Activity: Range to output from the entries below: the line containing "## TlMo3Te3 in P63/m, No. 176" through the line containing "intrinsic carrier concentration at 600 K: 1.3e+16". Set it down exactly, ends included, nothing else.
= Beginning of Section =
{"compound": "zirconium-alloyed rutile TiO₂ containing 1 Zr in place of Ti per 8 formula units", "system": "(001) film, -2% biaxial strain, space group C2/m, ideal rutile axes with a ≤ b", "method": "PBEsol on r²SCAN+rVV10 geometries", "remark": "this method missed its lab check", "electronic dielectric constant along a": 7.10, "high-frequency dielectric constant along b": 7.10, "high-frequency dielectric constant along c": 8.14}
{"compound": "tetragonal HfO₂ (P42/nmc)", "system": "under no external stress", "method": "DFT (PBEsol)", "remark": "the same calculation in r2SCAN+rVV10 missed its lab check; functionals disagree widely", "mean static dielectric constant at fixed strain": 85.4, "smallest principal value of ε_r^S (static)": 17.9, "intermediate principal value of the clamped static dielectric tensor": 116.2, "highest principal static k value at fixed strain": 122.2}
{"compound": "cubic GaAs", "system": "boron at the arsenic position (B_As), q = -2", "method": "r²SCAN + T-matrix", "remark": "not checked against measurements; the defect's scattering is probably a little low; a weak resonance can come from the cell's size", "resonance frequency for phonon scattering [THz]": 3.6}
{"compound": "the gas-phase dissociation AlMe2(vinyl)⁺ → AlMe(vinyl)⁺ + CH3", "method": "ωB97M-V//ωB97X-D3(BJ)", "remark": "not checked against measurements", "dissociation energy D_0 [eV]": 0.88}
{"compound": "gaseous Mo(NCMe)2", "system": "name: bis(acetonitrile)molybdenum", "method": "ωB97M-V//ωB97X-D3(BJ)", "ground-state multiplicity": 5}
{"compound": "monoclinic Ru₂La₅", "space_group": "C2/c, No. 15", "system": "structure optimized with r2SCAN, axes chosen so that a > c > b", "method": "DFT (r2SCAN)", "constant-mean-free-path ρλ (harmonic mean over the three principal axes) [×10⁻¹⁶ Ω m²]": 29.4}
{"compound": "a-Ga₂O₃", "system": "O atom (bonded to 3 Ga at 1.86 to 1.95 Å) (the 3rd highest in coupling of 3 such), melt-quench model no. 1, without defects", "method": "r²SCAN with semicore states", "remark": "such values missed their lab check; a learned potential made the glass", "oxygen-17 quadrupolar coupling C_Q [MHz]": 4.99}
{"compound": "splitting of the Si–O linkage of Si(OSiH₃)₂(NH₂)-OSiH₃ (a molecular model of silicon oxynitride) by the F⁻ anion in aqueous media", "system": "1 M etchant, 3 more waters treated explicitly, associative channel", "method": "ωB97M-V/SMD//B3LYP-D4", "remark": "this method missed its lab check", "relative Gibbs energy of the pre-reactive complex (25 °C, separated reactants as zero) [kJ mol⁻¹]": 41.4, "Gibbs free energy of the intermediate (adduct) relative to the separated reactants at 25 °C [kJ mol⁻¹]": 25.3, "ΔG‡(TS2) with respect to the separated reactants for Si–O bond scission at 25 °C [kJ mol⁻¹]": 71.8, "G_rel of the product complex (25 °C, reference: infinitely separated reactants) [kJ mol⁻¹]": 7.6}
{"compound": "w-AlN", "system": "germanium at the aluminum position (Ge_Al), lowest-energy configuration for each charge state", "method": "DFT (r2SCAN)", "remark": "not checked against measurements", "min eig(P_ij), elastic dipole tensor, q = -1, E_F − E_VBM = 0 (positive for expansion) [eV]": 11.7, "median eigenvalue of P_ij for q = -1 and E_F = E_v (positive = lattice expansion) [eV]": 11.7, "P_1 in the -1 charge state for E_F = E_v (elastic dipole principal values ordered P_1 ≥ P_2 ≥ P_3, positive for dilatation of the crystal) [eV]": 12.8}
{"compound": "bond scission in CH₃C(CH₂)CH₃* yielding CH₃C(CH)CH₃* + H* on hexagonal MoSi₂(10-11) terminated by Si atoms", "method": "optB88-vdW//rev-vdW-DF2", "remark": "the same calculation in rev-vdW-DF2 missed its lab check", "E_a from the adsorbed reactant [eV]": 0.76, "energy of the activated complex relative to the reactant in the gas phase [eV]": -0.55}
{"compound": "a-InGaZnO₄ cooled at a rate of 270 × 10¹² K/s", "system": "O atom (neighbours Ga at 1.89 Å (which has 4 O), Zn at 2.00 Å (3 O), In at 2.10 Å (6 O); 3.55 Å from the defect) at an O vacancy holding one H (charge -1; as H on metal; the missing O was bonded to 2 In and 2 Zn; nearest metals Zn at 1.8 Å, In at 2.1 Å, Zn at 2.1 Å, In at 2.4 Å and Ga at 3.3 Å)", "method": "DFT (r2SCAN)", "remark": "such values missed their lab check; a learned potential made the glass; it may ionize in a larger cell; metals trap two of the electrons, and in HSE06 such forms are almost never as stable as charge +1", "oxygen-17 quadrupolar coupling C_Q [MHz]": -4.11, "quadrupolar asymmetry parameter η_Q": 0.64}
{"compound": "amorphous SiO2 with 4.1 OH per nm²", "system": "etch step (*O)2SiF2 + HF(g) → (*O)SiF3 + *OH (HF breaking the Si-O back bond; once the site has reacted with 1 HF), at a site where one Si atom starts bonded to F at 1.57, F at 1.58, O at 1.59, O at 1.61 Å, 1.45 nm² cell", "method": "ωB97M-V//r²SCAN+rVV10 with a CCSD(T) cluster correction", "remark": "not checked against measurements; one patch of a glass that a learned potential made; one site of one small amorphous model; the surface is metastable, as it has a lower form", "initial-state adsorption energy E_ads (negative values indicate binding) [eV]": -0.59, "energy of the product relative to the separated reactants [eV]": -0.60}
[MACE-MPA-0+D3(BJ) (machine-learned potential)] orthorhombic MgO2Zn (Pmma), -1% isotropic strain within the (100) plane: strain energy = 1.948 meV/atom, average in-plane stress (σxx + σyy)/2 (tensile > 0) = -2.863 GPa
= End of Section =
= Beginning of Section =
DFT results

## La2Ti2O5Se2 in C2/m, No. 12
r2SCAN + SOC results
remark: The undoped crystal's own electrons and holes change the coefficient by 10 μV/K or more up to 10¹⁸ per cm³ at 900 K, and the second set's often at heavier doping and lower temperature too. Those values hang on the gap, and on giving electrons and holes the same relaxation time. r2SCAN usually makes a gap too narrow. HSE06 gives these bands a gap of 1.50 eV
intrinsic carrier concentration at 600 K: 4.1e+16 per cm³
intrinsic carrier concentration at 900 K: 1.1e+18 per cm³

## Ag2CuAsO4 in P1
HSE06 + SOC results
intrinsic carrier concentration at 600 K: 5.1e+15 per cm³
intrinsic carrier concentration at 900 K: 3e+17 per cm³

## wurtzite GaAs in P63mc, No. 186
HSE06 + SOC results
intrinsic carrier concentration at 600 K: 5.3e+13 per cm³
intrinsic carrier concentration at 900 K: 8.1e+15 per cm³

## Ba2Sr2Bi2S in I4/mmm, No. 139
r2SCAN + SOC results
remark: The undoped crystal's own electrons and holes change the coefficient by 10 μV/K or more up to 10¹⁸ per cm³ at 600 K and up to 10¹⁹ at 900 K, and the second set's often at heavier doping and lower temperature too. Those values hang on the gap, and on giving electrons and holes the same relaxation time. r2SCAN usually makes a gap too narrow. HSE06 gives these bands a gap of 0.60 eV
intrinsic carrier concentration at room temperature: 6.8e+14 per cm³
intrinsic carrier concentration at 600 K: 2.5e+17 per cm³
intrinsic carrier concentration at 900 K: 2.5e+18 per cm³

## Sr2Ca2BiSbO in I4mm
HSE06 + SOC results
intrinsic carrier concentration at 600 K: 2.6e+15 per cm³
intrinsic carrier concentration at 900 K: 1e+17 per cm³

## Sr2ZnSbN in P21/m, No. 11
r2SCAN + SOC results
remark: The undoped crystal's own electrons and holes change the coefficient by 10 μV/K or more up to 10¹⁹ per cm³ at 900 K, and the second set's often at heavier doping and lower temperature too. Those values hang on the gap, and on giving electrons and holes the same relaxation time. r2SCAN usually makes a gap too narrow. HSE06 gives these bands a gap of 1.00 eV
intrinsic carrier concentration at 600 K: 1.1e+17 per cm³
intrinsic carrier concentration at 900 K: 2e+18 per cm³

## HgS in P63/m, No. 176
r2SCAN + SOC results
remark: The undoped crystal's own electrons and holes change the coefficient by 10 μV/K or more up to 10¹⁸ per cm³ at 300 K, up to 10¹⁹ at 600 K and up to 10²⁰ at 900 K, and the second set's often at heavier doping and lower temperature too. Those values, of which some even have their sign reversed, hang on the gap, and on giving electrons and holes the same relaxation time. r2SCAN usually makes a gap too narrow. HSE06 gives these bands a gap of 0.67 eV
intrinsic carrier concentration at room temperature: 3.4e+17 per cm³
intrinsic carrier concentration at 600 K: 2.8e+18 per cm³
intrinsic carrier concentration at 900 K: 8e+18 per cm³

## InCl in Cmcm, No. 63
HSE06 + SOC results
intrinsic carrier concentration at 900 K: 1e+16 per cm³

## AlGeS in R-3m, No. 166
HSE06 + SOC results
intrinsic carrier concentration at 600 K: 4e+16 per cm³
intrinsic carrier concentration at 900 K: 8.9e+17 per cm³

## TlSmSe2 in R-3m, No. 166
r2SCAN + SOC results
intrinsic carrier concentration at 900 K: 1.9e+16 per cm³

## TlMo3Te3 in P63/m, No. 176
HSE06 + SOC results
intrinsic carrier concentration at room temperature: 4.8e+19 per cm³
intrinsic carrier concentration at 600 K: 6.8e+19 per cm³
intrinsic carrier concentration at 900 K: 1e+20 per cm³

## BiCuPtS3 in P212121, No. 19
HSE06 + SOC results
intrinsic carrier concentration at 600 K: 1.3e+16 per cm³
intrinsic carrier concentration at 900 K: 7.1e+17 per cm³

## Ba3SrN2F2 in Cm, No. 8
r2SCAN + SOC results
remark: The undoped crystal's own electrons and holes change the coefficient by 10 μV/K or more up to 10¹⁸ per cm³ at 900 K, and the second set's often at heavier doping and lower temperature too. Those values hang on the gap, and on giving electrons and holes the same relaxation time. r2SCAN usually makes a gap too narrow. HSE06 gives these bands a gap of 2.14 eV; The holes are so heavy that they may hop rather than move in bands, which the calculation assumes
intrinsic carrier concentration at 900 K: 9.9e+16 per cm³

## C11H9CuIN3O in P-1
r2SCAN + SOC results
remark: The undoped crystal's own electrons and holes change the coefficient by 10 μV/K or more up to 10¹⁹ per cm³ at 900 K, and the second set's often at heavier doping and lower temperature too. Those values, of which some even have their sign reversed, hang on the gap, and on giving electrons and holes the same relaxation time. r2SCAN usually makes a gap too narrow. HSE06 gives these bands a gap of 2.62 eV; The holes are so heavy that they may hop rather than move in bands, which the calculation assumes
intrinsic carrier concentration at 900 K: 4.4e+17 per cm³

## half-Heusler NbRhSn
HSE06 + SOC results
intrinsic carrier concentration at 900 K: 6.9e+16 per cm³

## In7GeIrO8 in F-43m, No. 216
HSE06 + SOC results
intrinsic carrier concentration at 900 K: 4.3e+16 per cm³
= End of Section =
Answer to the exercise:
## TlMo3Te3 in P63/m, No. 176
HSE06 + SOC results
intrinsic carrier concentration at room temperature: 4.8e+19 per cm³
intrinsic carrier concentration at 600 K: 6.8e+19 per cm³
intrinsic carrier concentration at 900 K: 1e+20 per cm³

## BiCuPtS3 in P212121, No. 19
HSE06 + SOC results
intrinsic carrier concentration at 600 K: 1.3e+16 per cm³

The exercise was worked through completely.